__YOUR OBJECTIVE__: Return, from the data below, each line that contains the word "adsorbate".

__TASK DATA__:
Relaxed surfaces of Zr33C30Au10Pd2 (P3)

Miller indices refer to the conventional cell with roughly a = 5.8 Å, c = 36.7 Å. A slab's termination, or an adsorbate's site, needn't be the most stable one. Unless it was free, the lattice is the bulk crystal's, which may come from another functional.

A (0001) slab (10 Au, 30 C, 2 Pd and 33 Zr atoms), relaxed in RPBE with the first 60 atoms held:
75
Lattice="5.8202 0 0 -2.9101 5.0404 0 0 0 49.5495" pbc="T T F"
C 0 0 11.206
C 0 3.36 11.205
C 2.91 1.68 11.279
Zr 1.941 0.001 12.729
Zr 4.849 1.68 12.729
Zr 1.94 3.359 12.729
C 3.88 0 14.021
C 0.97 1.68 14.021
C -1.94 3.36 14.021
Zr 0 0 15.409
Zr 2.91 1.68 15.413
Zr 0 3.36 15.409
C 1.941 0.001 16.759
C 4.849 1.68 16.759
C 1.94 3.36 16.759
Zr 3.88 0 18.116
Zr 0.97 1.68 18.116
Zr -1.94 3.361 18.116
C 0 0 19.484
C 2.91 1.68 19.484
C 0 3.36 19.484
Zr 1.94 0 20.836
Zr -0.97 1.68 20.836
Zr 1.94 3.36 20.836
C 3.88 0 22.203
C 0.97 1.68 22.203
C -1.94 3.36 22.203
Zr 0 0 23.562
Zr 2.91 1.68 23.562
Zr 0 3.36 23.562
C 1.94 0 24.922
C -0.97 1.68 24.922
C 1.94 3.36 24.922
Zr 3.88 0 26.288
Zr 0.97 1.68 26.288
Zr -1.94 3.36 26.288
C 0 0 27.642
C 2.91 1.68 27.642
C 0 3.36 27.641
Zr 1.94 0 29.008
Zr -0.97 1.68 29.008
Zr 1.94 3.36 29.008
C 3.88 0 30.366
C 0.97 1.681 30.366
C -1.939 3.36 30.366
Zr 0 0 31.715
Zr 2.91 1.68 31.714
Zr 0 3.36 31.711
C -0.969 1.681 33.104
C 1.939 3.36 33.104
C -0.97 5.04 33.104
Zr 3.88 0 34.395
Zr 0.97 1.68 34.395
Zr -1.94 3.36 34.395
C 0 3.36 35.844
C 0 0 35.919
C 2.91 1.68 35.918
Zr -0.95 1.714 37.058
Zr 1.901 3.361 37.058
Zr -0.951 5.006 37.058
Au -0.125 1.68 7.506
Au 1.518 4.092 7.506
Au -1.392 4.309 7.506
Au 2.91 1.68 7.782
Zr 3.869 0.02 10.083
Zr 0.993 1.68 10.083
Zr 3.869 3.341 10.083
Pd 0 3.36 39.392
Au 4.278 0.679 39.55
Au 1.359 0.996 39.55
Au 3.093 3.366 39.55
Pd 0 0 41.947
Au -1.435 2.503 42.08
Au 1.46 2.546 42.08
Au -0.025 5.032 42.08

A (0001) slab with H added as an adsorbate (10 Au, 30 C, 1 H, 2 Pd and 33 Zr atoms), relaxed in RPBE with the first 67 atoms held:
76
Lattice="5.8202 0 0 -2.9101 5.0404 0 0 0 49.5495" pbc="T T F"
Au -0.125 1.68 6.256
Au 1.518 4.092 6.256
Au -1.392 4.309 6.256
Au 2.91 1.68 6.532
Zr 3.869 0.02 8.833
Zr 0.993 1.68 8.833
Zr 3.869 3.341 8.833
C 0 0 9.956
C 2.91 1.68 10.029
C 0 3.36 9.955
Zr 1.941 0.001 11.479
Zr 4.849 1.68 11.479
Zr 1.94 3.359 11.479
C 3.88 0 12.771
C 0.97 1.68 12.771
C -1.94 3.36 12.771
Zr 0 0 14.159
Zr 2.91 1.68 14.163
Zr 0 3.36 14.159
C 1.941 0.001 15.509
C 4.849 1.68 15.509
C 1.94 3.36 15.509
Zr 3.88 0 16.866
Zr 0.97 1.68 16.866
Zr -1.94 3.361 16.866
C 0 0 18.234
C 2.91 1.68 18.234
C 0 3.36 18.234
Zr 1.94 0 19.586
Zr -0.97 1.68 19.586
Zr 1.94 3.36 19.586
C 3.88 0 20.953
C 0.97 1.68 20.953
C -1.94 3.36 20.953
Zr 0 0 22.312
Zr 2.91 1.68 22.312
Zr 0 3.36 22.312
C 1.94 0 23.672
C -0.97 1.68 23.672
C 1.94 3.36 23.672
Zr 3.88 0 25.038
Zr 0.97 1.68 25.038
Zr -1.94 3.36 25.038
C 0 0 26.392
C 2.91 1.68 26.392
C 0 3.36 26.391
Zr 1.94 0 27.758
Zr -0.97 1.68 27.758
Zr 1.94 3.36 27.758
C 3.88 0 29.116
C 0.97 1.681 29.116
C -1.939 3.36 29.116
Zr 0 0 30.465
Zr 2.91 1.68 30.464
Zr 0 3.36 30.461
C -0.969 1.681 31.854
C 1.939 3.36 31.854
C -0.97 5.04 31.854
Zr 3.88 0 33.145
Zr 0.97 1.68 33.145
Zr -1.94 3.36 33.145
C 0 3.36 34.594
C 0 0 34.669
C 2.91 1.68 34.668
Zr -0.95 1.714 35.808
Zr 1.901 3.361 35.808
Zr -0.951 5.006 35.808
Pd 0 3.36 38.175
Au 4.264 0.691 38.306
Au 1.376 1.003 38.306
Au 3.09 3.347 38.306
Pd 0 0 40.693
Au -1.436 2.503 40.866
Au 1.46 2.546 40.866
Au -0.025 5.032 40.866
H 0 0 42.244

A (0001) slab with OH added as an adsorbate (10 Au, 30 C, 1 H, 1 O, 2 Pd and 33 Zr atoms), relaxed in RPBE with the first 68 atoms held:
77
Lattice="5.8202 0 0 -2.9101 5.0404 0 0 0 49.5495" pbc="T T F"
Au -1.435 2.503 6.219
Au 1.46 2.546 6.219
Au -0.025 5.032 6.219
Pd 0 0 6.353
Au 4.278 0.679 8.75
Au 1.359 0.996 8.75
Au 3.093 3.366 8.75
Pd 0 3.36 8.908
Zr -0.95 1.714 11.241
Zr 1.901 3.361 11.241
Zr -0.951 5.006 11.241
C 0 0 12.381
C 2.91 1.68 12.381
C 0 3.36 12.456
Zr 3.88 0 13.905
Zr 0.97 1.68 13.905
Zr -1.94 3.36 13.905
C -0.969 1.681 15.195
C 1.939 3.36 15.195
C -0.97 5.04 15.195
Zr 0 0 16.585
Zr 2.91 1.68 16.585
Zr 0 3.36 16.588
C 3.88 0 17.933
C 0.97 1.681 17.933
C -1.939 3.36 17.933
Zr 1.94 0 19.292
Zr -0.97 1.68 19.292
Zr 1.94 3.36 19.292
C 0 0 20.658
C 2.91 1.68 20.658
C 0 3.36 20.658
Zr 3.88 0 22.011
Zr 0.97 1.68 22.011
Zr -1.94 3.36 22.011
C 1.94 0 23.378
C -0.97 1.68 23.378
C 1.94 3.36 23.378
Zr 0 0 24.737
Zr 2.91 1.68 24.737
Zr 0 3.36 24.737
C 3.88 0 26.096
C 0.97 1.68 26.096
C -1.94 3.36 26.096
Zr 1.94 0 27.464
Zr -0.97 1.68 27.464
Zr 1.94 3.36 27.464
C 0 0 28.816
C 2.91 1.68 28.816
C 0 3.36 28.816
Zr 3.88 0 30.183
Zr 0.97 1.68 30.183
Zr -1.94 3.361 30.183
C 1.941 0.001 31.541
C 4.849 1.68 31.541
C 1.94 3.36 31.541
Zr 0 0 32.891
Zr 2.91 1.68 32.886
Zr 0 3.36 32.89
C 3.88 0 34.278
C 0.97 1.68 34.278
C -1.94 3.36 34.278
Zr 1.941 0.001 35.57
Zr 4.849 1.68 35.57
Zr 1.94 3.359 35.57
C 2.91 1.68 37.021
C 0 0 37.093
C 0 3.36 37.095
Zr 3.833 0.002 38.216
Zr -1.923 3.393 38.211
Zr 1.007 1.636 38.255
Au 1.987 0.054 40.507
Au 5.045 0.212 40.72
Au 3.319 2.506 40.763
Au 0.524 2.78 40.786
O -0.523 4.063 42.575
H 0.105 4.581 43.11

A (0001) slab with OH added as an adsorbate (10 Au, 30 C, 1 H, 1 O, 2 Pd and 33 Zr atoms), relaxed in RPBE with the first 68 atoms held:
77
Lattice="5.8202 0 0 -2.9101 5.0404 0 0 0 49.5495" pbc="T T F"
Au -1.435 2.503 6.219
Au 1.46 2.546 6.219
Au -0.025 5.032 6.219
Pd 0 0 6.353
Au 4.278 0.679 8.75
Au 1.359 0.996 8.75
Au 3.093 3.366 8.75
Pd 0 3.36 8.908
Zr -0.95 1.714 11.241
Zr 1.901 3.361 11.241
Zr -0.951 5.006 11.241
C 0 0 12.381
C 2.91 1.68 12.381
C 0 3.36 12.456
Zr 3.88 0 13.905
Zr 0.97 1.68 13.905
Zr -1.94 3.36 13.905
C -0.969 1.681 15.195
C 1.939 3.36 15.195
C -0.97 5.04 15.195
Zr 0 0 16.585
Zr 2.91 1.68 16.585
Zr 0 3.36 16.588
C 3.88 0 17.933
C 0.97 1.681 17.933
C -1.939 3.36 17.933
Zr 1.94 0 19.292
Zr -0.97 1.68 19.292
Zr 1.94 3.36 19.292
C 0 0 20.658
C 2.91 1.68 20.658
C 0 3.36 20.658
Zr 3.88 0 22.011
Zr 0.97 1.68 22.011
Zr -1.94 3.36 22.011
C 1.94 0 23.378
C -0.97 1.68 23.378
C 1.94 3.36 23.378
Zr 0 0 24.737
Zr 2.91 1.68 24.737
Zr 0 3.36 24.737
C 3.88 0 26.096
C 0.97 1.68 26.096
C -1.94 3.36 26.096
Zr 1.94 0 27.464
Zr -0.97 1.68 27.464
Zr 1.94 3.36 27.464
C 0 0 28.816
C 2.91 1.68 28.816
C 0 3.36 28.816
Zr 3.88 0 30.183
Zr 0.97 1.68 30.183
Zr -1.94 3.361 30.183
C 1.941 0.001 31.541
C 4.849 1.68 31.541
C 1.94 3.36 31.541
Zr 0 0 32.891
Zr 2.91 1.68 32.886
Zr 0 3.36 32.89
C 3.88 0 34.278
C 0.97 1.68 34.278
C -1.94 3.36 34.278
Zr 1.941 0.001 35.57
Zr 4.849 1.68 35.57
Zr 1.94 3.359 35.57
C 2.91 1.68 37.021
C 0 0 37.093
C 0 3.36 37.095
Zr 3.879 0.024 38.226
Zr 0.992 1.669 38.226
Zr 3.86 3.347 38.226
Au 2.91 1.68 40.476
Au -0.161 1.66 40.768
Au 1.553 4.071 40.768
Au -1.392 4.35 40.768
O 0 3.36 42.553
H 0 3.36 43.528

A (0001) slab (10 Au, 30 C, 2 Pd and 33 Zr atoms), relaxed in RPBE with the first 68 atoms held:
75
Lattice="5.8202 0 0 -2.9101 5.0404 0 0 0 49.5495" pbc="T T F"
Au -1.435 2.503 6.219
Au 1.46 2.546 6.219
Au -0.025 5.032 6.219
Pd 0 0 6.353
Au 4.278 0.679 8.75
Au 1.359 0.996 8.75
Au 3.093 3.366 8.75
Pd 0 3.36 8.908
Zr -0.95 1.714 11.241
Zr 1.901 3.361 11.241
Zr -0.951 5.006 11.241
C 0 0 12.381
C 2.91 1.68 12.381
C 0 3.36 12.456
Zr 3.88 0 13.905
Zr 0.97 1.68 13.905
Zr -1.94 3.36 13.905
C -0.969 1.681 15.195
C 1.939 3.36 15.195
C -0.97 5.04 15.195
Zr 0 0 16.585
Zr 2.91 1.68 16.585
Zr 0 3.36 16.588
C 3.88 0 17.933
C 0.97 1.681 17.933
C -1.939 3.36 17.933
Zr 1.94 0 19.292
Zr -0.97 1.68 19.292
Zr 1.94 3.36 19.292
C 0 0 20.658
C 2.91 1.68 20.658
C 0 3.36 20.658
Zr 3.88 0 22.011
Zr 0.97 1.68 22.011
Zr -1.94 3.36 22.011
C 1.94 0 23.378
C -0.97 1.68 23.378
C 1.94 3.36 23.378
Zr 0 0 24.737
Zr 2.91 1.68 24.737
Zr 0 3.36 24.737
C 3.88 0 26.096
C 0.97 1.68 26.096
C -1.94 3.36 26.096
Zr 1.94 0 27.464
Zr -0.97 1.68 27.464
Zr 1.94 3.36 27.464
C 0 0 28.816
C 2.91 1.68 28.816
C 0 3.36 28.816
Zr 3.88 0 30.183
Zr 0.97 1.68 30.183
Zr -1.94 3.361 30.183
C 1.941 0.001 31.541
C 4.849 1.68 31.541
C 1.94 3.36 31.541
Zr 0 0 32.891
Zr 2.91 1.68 32.886
Zr 0 3.36 32.89
C 3.88 0 34.278
C 0.97 1.68 34.278
C -1.94 3.36 34.278
Zr 1.941 0.001 35.57
Zr 4.849 1.68 35.57
Zr 1.94 3.359 35.57
C 2.91 1.68 37.021
C 0 0 37.093
C 0 3.36 37.095
Zr 3.847 0.009 38.219
Zr 0.995 1.655 38.22
Zr -1.931 3.377 38.217
Au -0.979 5.015 40.432
Au 3.327 2.388 40.794
Au 0.408 2.59 40.818
Au 2.049 5.002 40.814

__OUTPUT OF THE EXERCISE__:
Miller indices refer to the conventional cell with roughly a = 5.8 Å, c = 36.7 Å. A slab's termination, or an adsorbate's site, needn't be the most stable one. Unless it was free, the lattice is the bulk crystal's, which may come from another functional.
A (0001) slab with H added as an adsorbate (10 Au, 30 C, 1 H, 2 Pd and 33 Zr atoms), relaxed in RPBE with the first 67 atoms held:
A (0001) slab with OH added as an adsorbate (10 Au, 30 C, 1 H, 1 O, 2 Pd and 33 Zr atoms), relaxed in RPBE with the first 68 atoms held:
A (0001) slab with OH added as an adsorbate (10 Au, 30 C, 1 H, 1 O, 2 Pd and 33 Zr atoms), relaxed in RPBE with the first 68 atoms held:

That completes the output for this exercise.